In the entries below, which lines run from the one containing "Calculations on Sc3Ir" to the one containing "With ML-r2SCAN meta-GGA, we"? Copy exactly those lines, ends included, and no others.

· · ·

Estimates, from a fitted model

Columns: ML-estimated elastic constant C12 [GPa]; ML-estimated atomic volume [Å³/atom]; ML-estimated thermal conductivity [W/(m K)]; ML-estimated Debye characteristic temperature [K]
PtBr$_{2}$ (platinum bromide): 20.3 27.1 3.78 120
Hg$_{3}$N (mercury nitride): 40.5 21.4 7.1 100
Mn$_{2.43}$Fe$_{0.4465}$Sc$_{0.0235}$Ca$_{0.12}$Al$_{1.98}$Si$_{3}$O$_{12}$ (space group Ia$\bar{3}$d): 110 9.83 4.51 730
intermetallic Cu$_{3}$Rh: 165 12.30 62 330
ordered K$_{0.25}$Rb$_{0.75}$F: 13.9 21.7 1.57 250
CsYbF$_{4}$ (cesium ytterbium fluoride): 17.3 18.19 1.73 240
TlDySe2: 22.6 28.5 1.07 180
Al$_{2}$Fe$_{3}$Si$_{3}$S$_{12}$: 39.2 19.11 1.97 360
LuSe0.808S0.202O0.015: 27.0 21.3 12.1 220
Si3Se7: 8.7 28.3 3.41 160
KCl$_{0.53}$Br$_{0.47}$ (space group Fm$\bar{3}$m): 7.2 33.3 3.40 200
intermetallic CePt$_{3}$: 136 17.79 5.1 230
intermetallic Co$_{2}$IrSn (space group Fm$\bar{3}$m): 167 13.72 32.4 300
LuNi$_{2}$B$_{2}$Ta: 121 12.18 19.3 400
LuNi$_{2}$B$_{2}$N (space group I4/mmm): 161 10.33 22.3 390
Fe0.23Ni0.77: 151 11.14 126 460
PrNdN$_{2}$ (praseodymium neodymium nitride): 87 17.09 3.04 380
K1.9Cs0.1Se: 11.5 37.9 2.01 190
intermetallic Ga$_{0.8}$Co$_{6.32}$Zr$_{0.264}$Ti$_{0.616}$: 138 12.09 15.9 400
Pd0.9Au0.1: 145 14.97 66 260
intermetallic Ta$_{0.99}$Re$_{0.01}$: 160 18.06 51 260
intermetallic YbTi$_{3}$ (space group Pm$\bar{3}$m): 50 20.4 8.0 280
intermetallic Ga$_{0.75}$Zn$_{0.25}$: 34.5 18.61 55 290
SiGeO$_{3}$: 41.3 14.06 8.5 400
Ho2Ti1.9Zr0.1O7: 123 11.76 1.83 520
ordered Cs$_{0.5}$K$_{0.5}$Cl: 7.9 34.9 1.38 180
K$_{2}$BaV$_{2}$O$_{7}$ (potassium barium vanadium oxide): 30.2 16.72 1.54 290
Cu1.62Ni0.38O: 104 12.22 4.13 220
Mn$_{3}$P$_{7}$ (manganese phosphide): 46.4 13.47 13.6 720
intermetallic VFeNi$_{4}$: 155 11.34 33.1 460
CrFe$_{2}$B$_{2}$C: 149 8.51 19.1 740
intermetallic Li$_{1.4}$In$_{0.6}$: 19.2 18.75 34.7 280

· · ·

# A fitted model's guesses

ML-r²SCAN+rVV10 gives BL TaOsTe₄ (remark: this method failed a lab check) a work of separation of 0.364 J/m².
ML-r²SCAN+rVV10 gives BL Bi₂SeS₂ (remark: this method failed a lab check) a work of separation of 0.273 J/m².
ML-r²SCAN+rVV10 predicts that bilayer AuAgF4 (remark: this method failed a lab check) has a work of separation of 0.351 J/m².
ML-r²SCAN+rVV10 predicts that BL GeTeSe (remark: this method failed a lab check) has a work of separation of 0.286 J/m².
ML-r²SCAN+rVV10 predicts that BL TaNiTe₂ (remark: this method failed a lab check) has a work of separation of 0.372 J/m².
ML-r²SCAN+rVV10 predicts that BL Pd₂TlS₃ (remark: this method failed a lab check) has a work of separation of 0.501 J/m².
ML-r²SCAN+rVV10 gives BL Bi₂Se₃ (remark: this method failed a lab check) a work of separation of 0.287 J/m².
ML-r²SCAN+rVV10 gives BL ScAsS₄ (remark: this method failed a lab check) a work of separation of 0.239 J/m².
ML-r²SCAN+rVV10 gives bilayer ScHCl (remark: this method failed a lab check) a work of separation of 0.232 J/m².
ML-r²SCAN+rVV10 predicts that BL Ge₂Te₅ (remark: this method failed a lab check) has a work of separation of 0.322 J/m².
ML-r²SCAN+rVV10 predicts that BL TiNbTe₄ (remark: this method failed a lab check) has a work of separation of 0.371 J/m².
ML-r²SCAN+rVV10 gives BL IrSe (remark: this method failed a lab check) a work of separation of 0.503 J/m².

· · ·

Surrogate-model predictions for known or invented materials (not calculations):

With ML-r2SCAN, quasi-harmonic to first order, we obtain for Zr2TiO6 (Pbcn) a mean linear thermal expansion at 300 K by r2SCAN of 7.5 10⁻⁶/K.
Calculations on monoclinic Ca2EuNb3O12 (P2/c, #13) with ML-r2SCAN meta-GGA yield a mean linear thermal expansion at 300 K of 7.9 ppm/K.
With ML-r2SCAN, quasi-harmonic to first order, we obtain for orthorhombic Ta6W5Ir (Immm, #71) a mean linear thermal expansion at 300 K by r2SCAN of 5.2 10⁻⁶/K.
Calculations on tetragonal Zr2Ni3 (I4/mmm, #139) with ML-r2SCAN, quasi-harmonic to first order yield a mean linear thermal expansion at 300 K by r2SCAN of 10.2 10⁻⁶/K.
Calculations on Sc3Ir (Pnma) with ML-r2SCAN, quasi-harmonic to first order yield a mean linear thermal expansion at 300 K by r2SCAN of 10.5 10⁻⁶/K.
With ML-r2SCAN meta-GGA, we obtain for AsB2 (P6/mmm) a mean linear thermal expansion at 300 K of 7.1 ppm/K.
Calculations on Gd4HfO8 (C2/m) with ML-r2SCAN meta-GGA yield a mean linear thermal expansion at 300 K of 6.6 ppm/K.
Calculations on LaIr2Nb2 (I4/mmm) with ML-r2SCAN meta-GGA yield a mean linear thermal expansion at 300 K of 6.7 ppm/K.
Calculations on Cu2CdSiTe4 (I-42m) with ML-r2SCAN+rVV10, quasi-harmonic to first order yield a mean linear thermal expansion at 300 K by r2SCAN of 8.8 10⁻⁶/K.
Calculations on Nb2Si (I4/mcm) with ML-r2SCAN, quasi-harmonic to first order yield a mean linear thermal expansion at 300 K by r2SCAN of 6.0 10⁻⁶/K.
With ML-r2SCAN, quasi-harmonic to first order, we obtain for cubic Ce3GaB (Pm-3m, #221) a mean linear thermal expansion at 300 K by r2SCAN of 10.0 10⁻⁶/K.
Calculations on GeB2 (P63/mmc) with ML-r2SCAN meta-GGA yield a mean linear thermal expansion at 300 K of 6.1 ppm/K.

· · ·

EXPECTED ANSWER
Calculations on Sc3Ir (Pnma) with ML-r2SCAN, quasi-harmonic to first order yield a mean linear thermal expansion at 300 K by r2SCAN of 10.5 10⁻⁶/K.
With ML-r2SCAN meta-GGA, we obtain for AsB2 (P6/mmm) a mean linear thermal expansion at 300 K of 7.1 ppm/K.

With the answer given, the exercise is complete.